__ACTIVITY__
From the data underneath, reproduce exactly the stretch that begins at the line with "Answer: calculated bandgap energy 1.52 eV" and ends after the line with "Answer: lowest zone-centre".

____

Q: What does r²SCAN give for BaMnWO$_{6}$ [P312, no. 149] (uniaxial [11$\bar{2}$0] strain of +1%)?
A: The calculated bandgap energy is 2.33 eV.

Q: What does PET-MAD-S 1.6 (machine-learned potential) give for Fr$_{2}$LuAgI$_{6}$ [Fm$\bar{3}$m, no. 225]?
A: The ν$_{H}$ is 0.301, the polycrystalline longitudinal sound velocity is 2.244 km/s, the transverse elastic wave velocity in the polycrystal is 1.198 km/s and the elastic Debye temperature θ$_{D}$ is 113.2 K.

Task: estimate the rSCAN result for Sc2O2Se [P-3m1] (-1% uniaxial strain along [0001]).
Answer: calculated bandgap energy 1.52 eV

Task: estimate the PET-OMat-S (machine-learned potential) result for Si4As7N [R3].
Answer: lowest zone-centre optic mode frequency (negative when imaginary) 79.05 cm^-1

Q: What does r²SCAN+SOC give for tantalum disilicide [Cmcm, no. 63] (at the lattice parameters of ZrSi$_{2}$)?
A: The calculated bandgap energy is 0.00 eV.
Measurements on unstrained TaSi2 (P6222) find a band gap of 0 eV (a metal, no gap).

Task: estimate the MACE-MPA-0 (machine-learned potential) result for RuNi2Zn3 [P4/mmm] (remark: without LO-TO splitting).
Answer: maximum zone-center phonon frequency (no LO-TO splitting) 205 cm^-1

Task: estimate the r²SCAN result for Ca3Zn2Ga [P4/mmm] (+1% biaxial strain in the (100) plane, other dimensions held) (remark: without LO-TO splitting).
Answer: maximum zone-center phonon frequency (no LO-TO splitting) 175 cm^-1

Q: What does PBEsol give for AgZn$_{2}$Ga [R3m, no. 160] (shear strain of +3.38% between the [1$\bar{1}$00] and [11$\bar{2}$0] directions)?
A: The lowest zone-centre optic mode frequency (negative when imaginary) is 53.42 cm^-1.

Q: What does PBEsol give for ordered ZnS$_{0.8}$Se$_{0.2}$ [R3m, no. 160]?
A: The C$_{13}$ is 44.72 GPa, the C$_{33}$ is 138.3 GPa, the C$_{44}$ is 28.88 GPa, the ν$_{H}$ is 0.308, the polycrystalline longitudinal sound velocity is 5.181 km/s and the transverse elastic wave velocity in the polycrystal is 2.731 km/s.

Task: estimate the r²SCAN result for SrPdNi4 [P-6m2].
Answer: mass per unit volume 7.814 g/cc, average distance from each atom to its closest neighbor 2.541 Å, unit-cell edge length a 5.122 Å, unit-cell edge length c 4.010 Å and mean first-shell distance ⟨R⟩ for the Ni site 2.511 Å

Task: estimate the PBEsol result for MgGaP [P4/nmm].
Answer: ΔH$_{f}$ -0.33 eV per atom

Q: What does PBEsol give for RuNi2Ge4 [R-3m]?
A: The C$_{33}$ is 270.1 GPa, the C$_{44}$ is 88.01 GPa, the ν$_{H}$ is 0.338, the polycrystalline longitudinal sound velocity is 5.184 km/s, the transverse elastic wave velocity in the polycrystal is 2.566 km/s and the elastic Debye temperature θ$_{D}$ is 349.4 K.

Q: What does LDA (VWN) give for NiMoO$_{3}$ [R$\bar{3}$, no. 148]?
A: The net magnetization is 0.19 Bohr magnetons per atom.

Task: estimate the r²SCAN result for MgPbSeS [I4$_{1}$md, no. 109].
Answer: hole effective mass (harmonic mean over directions) 0.242 m_e

Task: estimate the r²SCAN result for Re2CoZn [P4mm].
Answer: volume 13.6 Å³/atom

Task: estimate the r²SCAN+D3(BJ) result for ScPd$_{2}$InGa$_{2}$ [P$\bar{3}$m1, no. 164].
Answer: ΔH$_{f}$ -0.67 eV per atom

Simulation summary

SevenNet-0 (machine-learned potential) run on Fe2NiGa inverse Heusler alloy, neutral Ga-on-Fe antisite defect (next to 4 Fe and 4 Ni), 32-atom cell, chemical potentials of the pure elements finished: formation energy = 0.08 eV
First-principles data

compound; space group; case; method; remark; result
cubic Ir (iridium); Fm-3m; vacancy-mediated Ag diffusion, replacing iridium, with an iridium-site vacancy as its partner; r²SCAN; -; "QB(Ag, TS) from Bader charge analysis 0.20 e; magnetic moment of Ag at the transition state 0.0 μB; transition-state relaxation volume 0.6 Å3; closest Ag-Ir contact in the saddle-point configuration 2.71 angstrom"
iPrOH adsorbed on dried amorphous SiO2, with strained, exposed Si and 1.4 free OH per nm²; -; intact molecule, surface coverage 0.69 nm^-2; ωB97M-V//r²SCAN+rVV10; "the same calculation in r2SCAN+rVV10 missed its lab check; one small patch, and a learned potential made the glass; the surface is metastable, as it has a lower form; at best metastable, as a reacted form is lower in r2SCAN+rVV10"; Ead (negative values indicate attraction to the surface) -1.49 eV
a-InGaZnO4; -; "In atom (bonded to 5 O and 1 H; to 6 O without the defect; 2.06 Å from the defect) (the higher in coupling of 2 such) at an O vacancy holding two H (charge 0; as two H on metals; the missing O was bonded to 3 In and 1 Ga; nearest metals Ga at 1.7 Å, In at 2.1 Å, In at 2.3 Å, In at 2.6 Å and Zn at 3.4 Å)"; LAK on r²SCAN geometries; "such values missed their lab check, which had only other elements; a learned potential made the glass; the sign means little, as η is near 1"; indium-115 quadrupolar coupling C_Q 107 MHz
monoclinic ZrO2; P21/c; Rh on Zr's site, net spin 1 μB at charge -4 and 0 μB at charge -5, in a metastable form at charge -5; r²SCAN; "one charge is never the lowest (negative U); it has rearranged away from the named sites; one vibration describes it poorly; one charge would lose its carrier to a band; from an extrapolated curve; such barriers missed their lab check, and real ones can be far lower"; non-radiative electron-capture barrier by Marcus theory, starting from charge state -4 0.43 eV
Mo; Im-3m; interstitial He at the 1/2⟨111⟩ screw dislocation, Burgers vector 1/2⟨111⟩, line along ⟨111⟩, one defect per 8.1 Å of line; RPBE on PBEsol geometries; the same calculation in r2SCAN missed its lab check in other metals; defect–dislocation interaction energy, with attraction counted as positive 1.16 eV
reaction [Al(H2O)6]³⁺ + C6H5O3⁻ ⇌ [Al(C6H5O3)(H2O)4]²⁺ + 2 H2O in aqueous solution; -; ligand, in any protonation state: maltolate; ωB97M-V/C-PCM//B3LYP-D4 with no outer waters; the same calculation in ωB97M-V/SMD missed its lab check; log10 of the complex formation constant at 25 °C 34.8
rock-salt magnesium monoxide; -; Rh incorporated on the Mg sublattice, best-case growth conditions for incorporation, μ_Rh = 0 eV and μ_Mg = -4.43 eV with the elemental standard states as zero; r²SCAN with HSE06 band edges; not checked against measurements; "charge-state +2 formation energy (EF at the VB maximum) -3.31 eV; charge-state +1 formation energy (EF at the VB maximum) -2.40 eV; charge-state 0 formation energy (EF at the VB maximum) 1.46 eV; charge-state -1 formation energy (EF at the VB maximum) 6.02 eV; charge-state -2 formation energy (EF at the VB maximum) 13.28 eV; energy of defect formation with the Fermi level at the gap centre 0.87 eV"
β-Si3N4(0001) with 6.0 OH and 6.0 NH per nm²; -; "reaction O-H* + HfCl4 → O-HfCl3* + HCl at a full inhibitor layer of (dimethylamino)trimethylsilane (bound by SiMe3(NMe2) + H* → SiC3H9* + C2H7N; 2.0 per nm²), 1.50 nm² cell"; r²SCAN+rVV10; "not checked against measurements; from a constrained structure, not a true saddle; the slab has a lower form"; "TS energy relative to separated reactants 0.81 eV; ΔE‡ (from the adsorbed state) 1.16 eV; transition-state destabilization by the inhibitor (positive if raised), inhibited minus uninhibited surface at their respective best sites 0.71 eV"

____

__RESULT OF THE EXERCISE__
Answer: calculated bandgap energy 1.52 eV

Task: estimate the PET-OMat-S (machine-learned potential) result for Si4As7N [R3].
Answer: lowest zone-centre optic mode frequency (negative when imaginary) 79.05 cm^-1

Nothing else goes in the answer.